TASK DETAILS —
Copies of all lines that contain "segregation" are needed; take them from the data below.

*** SOURCE RECORDS

First-principles data

formula  space group  functional  atomic volume [A^3/atom]
HfCu2Al  P63/mmc  SevenNet-0 (machine-learned potential)  15.4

Computed values

a Σ11(332) grain boundary in Cu with S for its roomy atom
functional: LDA (VASP, on a learned potential's structure, mesh ang: 32)
GB segregation energy E_seg per defect: -0.46 eV

2-fold supercell of the Σ5(210) GB in Cu containing C at interstitial position 3
functional: PET-MAD (a learned potential)
GB segregation energy E_seg per defect: -0.7 eV
interfacial energy of the grain boundary: 0.58 J/m²
excess volume: 0.423 Å

Ru grain boundary on (11-21) with interstitial hole 1 occupied by O
functional: r²SCAN (our DFT code, on a learned potential's structure, mesh ang: 32)
GB segregation energy E_seg per defect: -0.77 eV

Ru grain boundary on (10-13) with interstitial hole 1 occupied by S
functional: PET-MAD (a learned potential)
GB segregation energy E_seg per defect: -0.27 eV
excess volume: 0.461 Å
First-principles data

At the GGA-PBEsol level, LiSr$_2$PO (P4/mmm, #123) shows a compression modulus of 60 GPa.
At the rev-vdW-DF2 level, LaPdTe (P$\bar{6}$m2, #187) shows a compression modulus of 80 GPa.
According to BLYP+D3(BJ), Rb2PBr5 (I4mm) has a compression modulus of 17 GPa.
According to PET-OMat-S (machine-learned potential), InGa$_4$PSb$_4$ (R3m, #160) has a compression modulus of 45 GPa.
According to MACE-MPA-0 (machine-learned potential), Cd$_2$HgCu$_2$S$_5$ (R3m, #160) has a compression modulus of 55 GPa.
According to PET-MAD-S 1.6 (machine-learned potential), Pb3CdSTe3 (R3m) has a compression modulus of 45 GPa.
According to MACE-MPA-0 (machine-learned potential), ZrTiAgIn (P4mm, #99) has a compression modulus of 92 GPa.
According to PET-OMat-S (machine-learned potential), HfRuRhGa (F$\bar{4}$3m, #216) has a compression modulus of 191 GPa.
At the PET-OMat-S (machine-learned potential) level, Nb$_2$Ru$_2$CN (Pm, #6) shows a compression modulus of 235 GPa.
At the MACE-MPA-0+D3(BJ) (machine-learned potential) level, Zn$_4$Se$_2$STe (I$\bar{4}$2m, #121) shows a compression modulus of 63 GPa.
At the PET-OMAD-S (machine-learned potential) level, Ge$_3$Pb$_5$ (P$\bar{4}$3m, #215) shows a compression modulus of 37 GPa.
At the rVV10 level, SnZr$_3$SeTe$_7$ (Pm, #6) shows a compression modulus of 29 GPa.
According to PET-MAD-S 1.6 (machine-learned potential), LaAgCuAl3 (P-6m2) has a compression modulus of 85 GPa.
At the GGA-PBEsol level, Li2RhSb (F-43m) shows a compression modulus of 92 GPa.
At the SevenNet-l3i5 (machine-learned potential) level, WRu3Ge4 (R3) shows a compression modulus of 141 GPa.
At the SevenNet-0 (machine-learned potential) level, Ge$_3$CO$_8$ (C2, #5) shows a compression modulus of 41 GPa.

******

ANSWER TO THE EXERCISE —
GB segregation energy E_seg per defect: -0.46 eV
GB segregation energy E_seg per defect: -0.7 eV
GB segregation energy E_seg per defect: -0.77 eV
GB segregation energy E_seg per defect: -0.27 eV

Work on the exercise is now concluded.